*Your assignment:* Write out the material in full, matching each line exactly.
----------
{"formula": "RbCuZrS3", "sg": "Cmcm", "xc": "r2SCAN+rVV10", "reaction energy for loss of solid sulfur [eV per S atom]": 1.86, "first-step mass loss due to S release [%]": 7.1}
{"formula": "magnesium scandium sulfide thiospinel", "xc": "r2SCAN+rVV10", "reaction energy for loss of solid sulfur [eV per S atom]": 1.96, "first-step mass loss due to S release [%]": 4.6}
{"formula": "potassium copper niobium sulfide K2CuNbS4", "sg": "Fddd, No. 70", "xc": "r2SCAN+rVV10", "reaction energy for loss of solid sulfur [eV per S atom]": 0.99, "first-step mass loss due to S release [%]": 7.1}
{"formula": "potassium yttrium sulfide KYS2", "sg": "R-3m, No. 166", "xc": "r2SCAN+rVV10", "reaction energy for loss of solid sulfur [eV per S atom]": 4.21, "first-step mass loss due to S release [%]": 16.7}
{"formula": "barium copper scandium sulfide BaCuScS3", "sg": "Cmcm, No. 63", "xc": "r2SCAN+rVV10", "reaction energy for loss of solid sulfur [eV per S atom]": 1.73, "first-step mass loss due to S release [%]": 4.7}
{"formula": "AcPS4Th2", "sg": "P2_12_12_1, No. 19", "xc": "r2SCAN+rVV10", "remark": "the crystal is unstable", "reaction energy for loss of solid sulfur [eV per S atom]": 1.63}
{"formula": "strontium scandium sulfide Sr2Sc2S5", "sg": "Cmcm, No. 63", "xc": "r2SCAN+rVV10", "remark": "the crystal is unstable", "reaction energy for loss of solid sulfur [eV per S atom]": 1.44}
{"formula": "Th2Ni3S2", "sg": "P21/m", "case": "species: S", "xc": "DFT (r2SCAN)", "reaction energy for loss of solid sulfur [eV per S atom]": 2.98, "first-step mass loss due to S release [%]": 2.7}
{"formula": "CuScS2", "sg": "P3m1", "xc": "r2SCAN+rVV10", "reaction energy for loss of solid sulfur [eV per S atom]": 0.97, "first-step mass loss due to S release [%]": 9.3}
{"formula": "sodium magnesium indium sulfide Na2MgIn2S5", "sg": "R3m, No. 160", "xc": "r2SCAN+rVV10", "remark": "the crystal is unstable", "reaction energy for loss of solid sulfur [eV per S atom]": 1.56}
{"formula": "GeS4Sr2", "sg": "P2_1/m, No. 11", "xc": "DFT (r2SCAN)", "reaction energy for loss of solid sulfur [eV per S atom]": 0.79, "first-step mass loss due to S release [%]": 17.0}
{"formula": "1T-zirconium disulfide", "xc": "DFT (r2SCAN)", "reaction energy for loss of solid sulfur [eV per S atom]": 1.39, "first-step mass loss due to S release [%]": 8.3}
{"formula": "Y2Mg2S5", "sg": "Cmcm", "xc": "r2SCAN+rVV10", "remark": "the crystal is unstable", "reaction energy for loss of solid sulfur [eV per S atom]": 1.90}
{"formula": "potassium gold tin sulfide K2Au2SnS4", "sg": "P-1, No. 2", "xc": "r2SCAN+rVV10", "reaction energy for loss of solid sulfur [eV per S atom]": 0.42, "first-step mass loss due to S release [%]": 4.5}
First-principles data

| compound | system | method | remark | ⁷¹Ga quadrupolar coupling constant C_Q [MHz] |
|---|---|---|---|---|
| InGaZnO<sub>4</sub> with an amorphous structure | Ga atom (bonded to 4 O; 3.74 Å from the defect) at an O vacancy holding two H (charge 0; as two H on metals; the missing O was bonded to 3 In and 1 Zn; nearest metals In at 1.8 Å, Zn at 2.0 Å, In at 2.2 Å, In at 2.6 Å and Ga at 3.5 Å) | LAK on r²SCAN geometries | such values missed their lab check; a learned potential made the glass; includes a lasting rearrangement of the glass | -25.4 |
----------
*Answer box:*
{"formula": "RbCuZrS3", "sg": "Cmcm", "xc": "r2SCAN+rVV10", "reaction energy for loss of solid sulfur [eV per S atom]": 1.86, "first-step mass loss due to S release [%]": 7.1}
{"formula": "magnesium scandium sulfide thiospinel", "xc": "r2SCAN+rVV10", "reaction energy for loss of solid sulfur [eV per S atom]": 1.96, "first-step mass loss due to S release [%]": 4.6}
{"formula": "potassium copper niobium sulfide K2CuNbS4", "sg": "Fddd, No. 70", "xc": "r2SCAN+rVV10", "reaction energy for loss of solid sulfur [eV per S atom]": 0.99, "first-step mass loss due to S release [%]": 7.1}
{"formula": "potassium yttrium sulfide KYS2", "sg": "R-3m, No. 166", "xc": "r2SCAN+rVV10", "reaction energy for loss of solid sulfur [eV per S atom]": 4.21, "first-step mass loss due to S release [%]": 16.7}
{"formula": "barium copper scandium sulfide BaCuScS3", "sg": "Cmcm, No. 63", "xc": "r2SCAN+rVV10", "reaction energy for loss of solid sulfur [eV per S atom]": 1.73, "first-step mass loss due to S release [%]": 4.7}
{"formula": "AcPS4Th2", "sg": "P2_12_12_1, No. 19", "xc": "r2SCAN+rVV10", "remark": "the crystal is unstable", "reaction energy for loss of solid sulfur [eV per S atom]": 1.63}
{"formula": "strontium scandium sulfide Sr2Sc2S5", "sg": "Cmcm, No. 63", "xc": "r2SCAN+rVV10", "remark": "the crystal is unstable", "reaction energy for loss of solid sulfur [eV per S atom]": 1.44}
{"formula": "Th2Ni3S2", "sg": "P21/m", "case": "species: S", "xc": "DFT (r2SCAN)", "reaction energy for loss of solid sulfur [eV per S atom]": 2.98, "first-step mass loss due to S release [%]": 2.7}
{"formula": "CuScS2", "sg": "P3m1", "xc": "r2SCAN+rVV10", "reaction energy for loss of solid sulfur [eV per S atom]": 0.97, "first-step mass loss due to S release [%]": 9.3}
{"formula": "sodium magnesium indium sulfide Na2MgIn2S5", "sg": "R3m, No. 160", "xc": "r2SCAN+rVV10", "remark": "the crystal is unstable", "reaction energy for loss of solid sulfur [eV per S atom]": 1.56}
{"formula": "GeS4Sr2", "sg": "P2_1/m, No. 11", "xc": "DFT (r2SCAN)", "reaction energy for loss of solid sulfur [eV per S atom]": 0.79, "first-step mass loss due to S release [%]": 17.0}
{"formula": "1T-zirconium disulfide", "xc": "DFT (r2SCAN)", "reaction energy for loss of solid sulfur [eV per S atom]": 1.39, "first-step mass loss due to S release [%]": 8.3}
{"formula": "Y2Mg2S5", "sg": "Cmcm", "xc": "r2SCAN+rVV10", "remark": "the crystal is unstable", "reaction energy for loss of solid sulfur [eV per S atom]": 1.90}
{"formula": "potassium gold tin sulfide K2Au2SnS4", "sg": "P-1, No. 2", "xc": "r2SCAN+rVV10", "reaction energy for loss of solid sulfur [eV per S atom]": 0.42, "first-step mass loss due to S release [%]": 4.5}
First-principles data

| compound | system | method | remark | ⁷¹Ga quadrupolar coupling constant C_Q [MHz] |
|---|---|---|---|---|
| InGaZnO<sub>4</sub> with an amorphous structure | Ga atom (bonded to 4 O; 3.74 Å from the defect) at an O vacancy holding two H (charge 0; as two H on metals; the missing O was bonded to 3 In and 1 Zn; nearest metals In at 1.8 Å, Zn at 2.0 Å, In at 2.2 Å, In at 2.6 Å and Ga at 3.5 Å) | LAK on r²SCAN geometries | such values missed their lab check; a learned potential made the glass; includes a lasting rearrangement of the glass | -25.4 |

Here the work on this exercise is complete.